Return every line of the data exactly as it appears.

[Saved data entries]

════

DFT results

KBe2B3O7 [Pmn21] by HSE06 hybrid DFT -> calculated E_g^dir 6.78 eV, calculated E_gap with SO coupling 6.72 eV
Co2ZrSi2 [I4/mmm] by r2SCAN meta-GGA -> interband part of Im ε(ω) at a photon energy of 0.5 eV 40, interband part of Im ε(ω) at a photon energy of 0.75 eV 34, interband part of Im ε(ω) at a photon energy of 1 eV 26, interband part of Im ε(ω) at a photon energy of 1.25 eV 21, interband part of Im ε(ω) at a photon energy of 1.5 eV 17, interband part of Im ε(ω) at a photon energy of 2 eV 16
Pd2In2Sn [Pmmn] by r2SCAN meta-GGA -> interband part of Im ε(ω) at a photon energy of 3 eV 11, interband part of Im ε(ω) at a photon energy of 5 eV 6.5
Pd6MgSb [P4/mmm] by r2SCAN meta-GGA -> interband part of Im ε(ω) at a photon energy of 0.5 eV 35, interband part of Im ε(ω) at a photon energy of 0.75 eV 38, interband part of Im ε(ω) at a photon energy of 1 eV 47, interband part of Im ε(ω) at a photon energy of 1.25 eV 56, interband part of Im ε(ω) at a photon energy of 1.5 eV 35, interband part of Im ε(ω) at a photon energy of 2 eV 24
Al2Ag3Mg [P4/mmm] by r2SCAN meta-GGA -> absorption cross section per unit volume of a small sphere in water from 400 to 700 nm 10 μm²/μm³, absorption cross section per unit volume of a small sphere in water from 700 to 1350 nm 3.3 μm²/μm³
Sn6PdBa2 [P-3m1] by r2SCAN meta-GGA -> mean atoms-in-molecules (AIM) charge on Ba 1.22 e, mean atoms-in-molecules (AIM) charge on Pd -0.77 e, mean atoms-in-molecules (AIM) charge on Sn -0.28 e
SnGaRbTe3 [Cmcm] by r²SCAN+rVV10 -> interband part of Im ε(ω) at a photon energy of 3 eV 9.6, interband part of Im ε(ω) at a photon energy of 5 eV 9.1
Mn2NaCs3Cl9 [P-3m1] by r²SCAN+U+rVV10 -> electron occupation of the 5p subshell per cesium atom 6.0, centroid of the occupied Cs 5p PDOS (E_F = 0) -6.58 eV, electron occupation of the 3d subshell per manganese atom 5.1, centroid of the occupied Mn 3d PDOS (E_F = 0) -3.65 eV, electron occupation of the 3p subshell per chlorine atom 5.7, centroid of the occupied Cl 3p PDOS (E_F = 0) -2.17 eV
Ga2EuTe4 [Cccm] by r²SCAN+rVV10 -> Eu spin moment magnitude (with SOC) 6.87 Bohr magnetons
Al3PdMg2 [P63/mmc] by r2SCAN meta-GGA -> shear modulus G 52.7 GPa, Young's modulus E 133 GPa, Poisson's ratio ν 0.26, crystallographic density D_x 3.83 g/cc, incompressibility K 91.7 GPa, universal elastic anisotropy index 0.11
CaIn4SnS8 [R3m] by r²SCAN+rVV10 -> mean atoms-in-molecules (AIM) charge on Ca 1.52 e, mean atoms-in-molecules (AIM) charge on In 1.41 e, mean atoms-in-molecules (AIM) charge on Sn 1.17 e, mean atoms-in-molecules (AIM) charge on S -1.04 e
Rb3B12H12Br [R-3m] by HSE06 hybrid DFT -> calculated E_g^dir 6.15 eV, calculated E_gap with SO coupling 5.99 eV, calculated minimum direct band gap with spin-orbit coupling 6.03 eV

════

Written reply
DFT results

KBe2B3O7 [Pmn21] by HSE06 hybrid DFT -> calculated E_g^dir 6.78 eV, calculated E_gap with SO coupling 6.72 eV
Co2ZrSi2 [I4/mmm] by r2SCAN meta-GGA -> interband part of Im ε(ω) at a photon energy of 0.5 eV 40, interband part of Im ε(ω) at a photon energy of 0.75 eV 34, interband part of Im ε(ω) at a photon energy of 1 eV 26, interband part of Im ε(ω) at a photon energy of 1.25 eV 21, interband part of Im ε(ω) at a photon energy of 1.5 eV 17, interband part of Im ε(ω) at a photon energy of 2 eV 16
Pd2In2Sn [Pmmn] by r2SCAN meta-GGA -> interband part of Im ε(ω) at a photon energy of 3 eV 11, interband part of Im ε(ω) at a photon energy of 5 eV 6.5
Pd6MgSb [P4/mmm] by r2SCAN meta-GGA -> interband part of Im ε(ω) at a photon energy of 0.5 eV 35, interband part of Im ε(ω) at a photon energy of 0.75 eV 38, interband part of Im ε(ω) at a photon energy of 1 eV 47, interband part of Im ε(ω) at a photon energy of 1.25 eV 56, interband part of Im ε(ω) at a photon energy of 1.5 eV 35, interband part of Im ε(ω) at a photon energy of 2 eV 24
Al2Ag3Mg [P4/mmm] by r2SCAN meta-GGA -> absorption cross section per unit volume of a small sphere in water from 400 to 700 nm 10 μm²/μm³, absorption cross section per unit volume of a small sphere in water from 700 to 1350 nm 3.3 μm²/μm³
Sn6PdBa2 [P-3m1] by r2SCAN meta-GGA -> mean atoms-in-molecules (AIM) charge on Ba 1.22 e, mean atoms-in-molecules (AIM) charge on Pd -0.77 e, mean atoms-in-molecules (AIM) charge on Sn -0.28 e
SnGaRbTe3 [Cmcm] by r²SCAN+rVV10 -> interband part of Im ε(ω) at a photon energy of 3 eV 9.6, interband part of Im ε(ω) at a photon energy of 5 eV 9.1
Mn2NaCs3Cl9 [P-3m1] by r²SCAN+U+rVV10 -> electron occupation of the 5p subshell per cesium atom 6.0, centroid of the occupied Cs 5p PDOS (E_F = 0) -6.58 eV, electron occupation of the 3d subshell per manganese atom 5.1, centroid of the occupied Mn 3d PDOS (E_F = 0) -3.65 eV, electron occupation of the 3p subshell per chlorine atom 5.7, centroid of the occupied Cl 3p PDOS (E_F = 0) -2.17 eV
Ga2EuTe4 [Cccm] by r²SCAN+rVV10 -> Eu spin moment magnitude (with SOC) 6.87 Bohr magnetons
Al3PdMg2 [P63/mmc] by r2SCAN meta-GGA -> shear modulus G 52.7 GPa, Young's modulus E 133 GPa, Poisson's ratio ν 0.26, crystallographic density D_x 3.83 g/cc, incompressibility K 91.7 GPa, universal elastic anisotropy index 0.11
CaIn4SnS8 [R3m] by r²SCAN+rVV10 -> mean atoms-in-molecules (AIM) charge on Ca 1.52 e, mean atoms-in-molecules (AIM) charge on In 1.41 e, mean atoms-in-molecules (AIM) charge on Sn 1.17 e, mean atoms-in-molecules (AIM) charge on S -1.04 e
Rb3B12H12Br [R-3m] by HSE06 hybrid DFT -> calculated E_g^dir 6.15 eV, calculated E_gap with SO coupling 5.99 eV, calculated minimum direct band gap with spin-orbit coupling 6.03 eV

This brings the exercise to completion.